### WHAT YOU NEED TO DO
Your task is to transcribe the entries below exactly, from their first line down to the line containing "Ca 5.626 5.775 9.562", and to stop there.

----

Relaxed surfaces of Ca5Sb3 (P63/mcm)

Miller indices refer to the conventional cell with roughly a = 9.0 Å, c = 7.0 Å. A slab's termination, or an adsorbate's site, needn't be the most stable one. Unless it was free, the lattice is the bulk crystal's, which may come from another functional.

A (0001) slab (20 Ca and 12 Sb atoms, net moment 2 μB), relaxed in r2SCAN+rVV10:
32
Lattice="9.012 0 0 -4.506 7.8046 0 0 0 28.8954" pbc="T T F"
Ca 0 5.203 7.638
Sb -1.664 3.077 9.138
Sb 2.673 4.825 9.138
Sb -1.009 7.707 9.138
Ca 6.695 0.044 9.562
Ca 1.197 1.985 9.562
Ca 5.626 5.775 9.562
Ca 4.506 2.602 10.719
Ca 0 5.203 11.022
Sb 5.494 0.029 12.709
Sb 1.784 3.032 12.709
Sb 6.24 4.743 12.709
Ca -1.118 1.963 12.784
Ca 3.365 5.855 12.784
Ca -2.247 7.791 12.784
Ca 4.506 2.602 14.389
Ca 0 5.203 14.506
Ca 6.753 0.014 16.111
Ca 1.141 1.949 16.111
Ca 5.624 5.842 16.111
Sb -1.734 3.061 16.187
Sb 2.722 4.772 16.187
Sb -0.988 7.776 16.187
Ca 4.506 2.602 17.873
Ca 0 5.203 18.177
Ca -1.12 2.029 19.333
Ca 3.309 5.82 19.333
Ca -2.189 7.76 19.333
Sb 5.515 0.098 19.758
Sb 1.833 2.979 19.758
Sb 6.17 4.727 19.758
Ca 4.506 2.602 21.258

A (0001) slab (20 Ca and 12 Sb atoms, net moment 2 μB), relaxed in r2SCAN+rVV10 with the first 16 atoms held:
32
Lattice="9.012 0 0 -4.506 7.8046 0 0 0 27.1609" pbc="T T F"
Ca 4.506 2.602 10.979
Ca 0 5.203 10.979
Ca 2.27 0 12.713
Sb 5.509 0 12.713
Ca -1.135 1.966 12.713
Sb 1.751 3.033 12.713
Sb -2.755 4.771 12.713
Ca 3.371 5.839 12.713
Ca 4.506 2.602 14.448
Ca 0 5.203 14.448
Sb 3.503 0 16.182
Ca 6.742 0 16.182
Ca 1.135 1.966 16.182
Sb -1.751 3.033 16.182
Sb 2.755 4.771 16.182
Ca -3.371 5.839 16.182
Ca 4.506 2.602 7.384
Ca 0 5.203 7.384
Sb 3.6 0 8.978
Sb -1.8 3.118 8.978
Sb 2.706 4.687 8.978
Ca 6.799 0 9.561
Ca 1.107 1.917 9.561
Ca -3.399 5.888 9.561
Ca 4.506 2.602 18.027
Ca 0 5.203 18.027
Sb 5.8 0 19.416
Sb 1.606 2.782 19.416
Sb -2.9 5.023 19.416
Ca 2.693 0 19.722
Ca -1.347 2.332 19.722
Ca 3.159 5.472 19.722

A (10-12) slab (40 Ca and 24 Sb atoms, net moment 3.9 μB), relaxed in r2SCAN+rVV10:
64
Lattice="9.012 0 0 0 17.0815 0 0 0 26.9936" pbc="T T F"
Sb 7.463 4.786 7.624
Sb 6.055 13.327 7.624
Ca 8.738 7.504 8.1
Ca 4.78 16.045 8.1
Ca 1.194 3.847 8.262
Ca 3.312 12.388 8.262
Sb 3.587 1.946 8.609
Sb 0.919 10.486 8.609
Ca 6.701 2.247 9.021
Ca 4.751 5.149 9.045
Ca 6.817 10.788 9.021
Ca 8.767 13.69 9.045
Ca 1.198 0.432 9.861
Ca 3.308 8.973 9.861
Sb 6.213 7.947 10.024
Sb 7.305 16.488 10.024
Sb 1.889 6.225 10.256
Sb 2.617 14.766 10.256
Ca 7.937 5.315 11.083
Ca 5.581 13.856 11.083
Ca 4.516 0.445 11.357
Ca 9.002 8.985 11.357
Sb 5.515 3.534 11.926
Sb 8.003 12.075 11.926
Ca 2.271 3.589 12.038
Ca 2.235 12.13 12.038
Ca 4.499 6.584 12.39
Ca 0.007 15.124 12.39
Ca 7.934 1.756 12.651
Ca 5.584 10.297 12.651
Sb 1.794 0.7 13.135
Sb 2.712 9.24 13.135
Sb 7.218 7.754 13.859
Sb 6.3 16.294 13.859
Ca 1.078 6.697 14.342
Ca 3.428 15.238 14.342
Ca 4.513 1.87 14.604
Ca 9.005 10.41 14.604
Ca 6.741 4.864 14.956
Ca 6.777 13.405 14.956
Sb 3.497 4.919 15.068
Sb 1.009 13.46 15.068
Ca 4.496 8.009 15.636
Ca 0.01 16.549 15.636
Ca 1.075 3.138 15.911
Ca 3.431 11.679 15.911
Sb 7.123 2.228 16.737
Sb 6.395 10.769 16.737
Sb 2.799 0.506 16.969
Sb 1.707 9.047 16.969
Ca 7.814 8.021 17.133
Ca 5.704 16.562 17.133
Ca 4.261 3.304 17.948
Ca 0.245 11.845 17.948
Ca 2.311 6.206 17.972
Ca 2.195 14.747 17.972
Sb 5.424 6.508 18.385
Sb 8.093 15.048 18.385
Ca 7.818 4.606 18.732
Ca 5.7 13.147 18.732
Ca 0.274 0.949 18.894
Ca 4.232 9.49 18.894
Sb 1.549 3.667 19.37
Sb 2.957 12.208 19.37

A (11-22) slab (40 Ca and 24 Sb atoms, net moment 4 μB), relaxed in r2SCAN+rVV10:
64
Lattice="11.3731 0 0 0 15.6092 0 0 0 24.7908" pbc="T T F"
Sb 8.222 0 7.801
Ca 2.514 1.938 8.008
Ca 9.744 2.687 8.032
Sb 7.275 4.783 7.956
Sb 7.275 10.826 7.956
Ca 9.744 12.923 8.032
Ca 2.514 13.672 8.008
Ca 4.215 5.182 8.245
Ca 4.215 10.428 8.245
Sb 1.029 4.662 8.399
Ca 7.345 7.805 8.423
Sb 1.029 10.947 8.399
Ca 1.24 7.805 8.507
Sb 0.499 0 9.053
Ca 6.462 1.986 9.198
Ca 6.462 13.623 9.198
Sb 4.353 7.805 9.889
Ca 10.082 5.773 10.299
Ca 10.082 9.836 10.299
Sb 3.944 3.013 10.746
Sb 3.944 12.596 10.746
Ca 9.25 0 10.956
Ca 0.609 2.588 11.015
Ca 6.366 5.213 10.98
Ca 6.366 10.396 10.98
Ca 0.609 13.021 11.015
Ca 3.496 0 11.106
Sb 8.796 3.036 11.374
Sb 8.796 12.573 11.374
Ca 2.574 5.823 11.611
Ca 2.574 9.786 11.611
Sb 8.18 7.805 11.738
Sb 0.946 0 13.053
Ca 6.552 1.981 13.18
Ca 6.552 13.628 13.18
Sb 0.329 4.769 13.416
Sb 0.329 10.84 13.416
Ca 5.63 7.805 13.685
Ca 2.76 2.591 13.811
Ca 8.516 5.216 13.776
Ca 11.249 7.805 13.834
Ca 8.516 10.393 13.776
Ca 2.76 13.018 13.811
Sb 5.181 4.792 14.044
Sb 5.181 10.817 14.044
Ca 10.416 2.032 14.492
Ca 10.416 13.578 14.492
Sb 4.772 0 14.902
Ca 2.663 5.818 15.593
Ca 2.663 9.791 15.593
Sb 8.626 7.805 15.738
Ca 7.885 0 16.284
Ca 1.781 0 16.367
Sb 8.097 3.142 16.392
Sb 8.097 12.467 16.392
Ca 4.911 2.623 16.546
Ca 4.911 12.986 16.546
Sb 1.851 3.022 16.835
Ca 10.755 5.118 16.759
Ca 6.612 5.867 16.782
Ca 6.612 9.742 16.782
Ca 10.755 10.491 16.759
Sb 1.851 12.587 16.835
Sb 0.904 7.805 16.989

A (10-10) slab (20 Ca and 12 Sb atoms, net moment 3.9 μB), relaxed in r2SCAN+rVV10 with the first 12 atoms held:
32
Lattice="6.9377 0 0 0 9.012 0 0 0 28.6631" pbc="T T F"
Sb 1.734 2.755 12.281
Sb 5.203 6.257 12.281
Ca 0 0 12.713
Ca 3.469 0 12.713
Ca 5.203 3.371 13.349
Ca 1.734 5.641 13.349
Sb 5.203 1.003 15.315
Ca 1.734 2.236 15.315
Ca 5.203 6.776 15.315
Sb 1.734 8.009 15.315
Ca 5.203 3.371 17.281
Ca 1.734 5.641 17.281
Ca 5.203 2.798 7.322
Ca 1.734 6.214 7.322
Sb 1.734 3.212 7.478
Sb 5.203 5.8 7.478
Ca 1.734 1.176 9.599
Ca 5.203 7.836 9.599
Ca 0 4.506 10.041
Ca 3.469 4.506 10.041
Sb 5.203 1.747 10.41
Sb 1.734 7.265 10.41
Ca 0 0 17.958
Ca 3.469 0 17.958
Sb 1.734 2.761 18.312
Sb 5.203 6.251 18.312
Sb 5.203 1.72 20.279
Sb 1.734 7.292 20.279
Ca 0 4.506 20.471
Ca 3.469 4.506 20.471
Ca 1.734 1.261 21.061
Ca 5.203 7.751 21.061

----

### ANSWER BOX
Relaxed surfaces of Ca5Sb3 (P63/mcm)

Miller indices refer to the conventional cell with roughly a = 9.0 Å, c = 7.0 Å. A slab's termination, or an adsorbate's site, needn't be the most stable one. Unless it was free, the lattice is the bulk crystal's, which may come from another functional.

A (0001) slab (20 Ca and 12 Sb atoms, net moment 2 μB), relaxed in r2SCAN+rVV10:
32
Lattice="9.012 0 0 -4.506 7.8046 0 0 0 28.8954" pbc="T T F"
Ca 0 5.203 7.638
Sb -1.664 3.077 9.138
Sb 2.673 4.825 9.138
Sb -1.009 7.707 9.138
Ca 6.695 0.044 9.562
Ca 1.197 1.985 9.562
Ca 5.626 5.775 9.562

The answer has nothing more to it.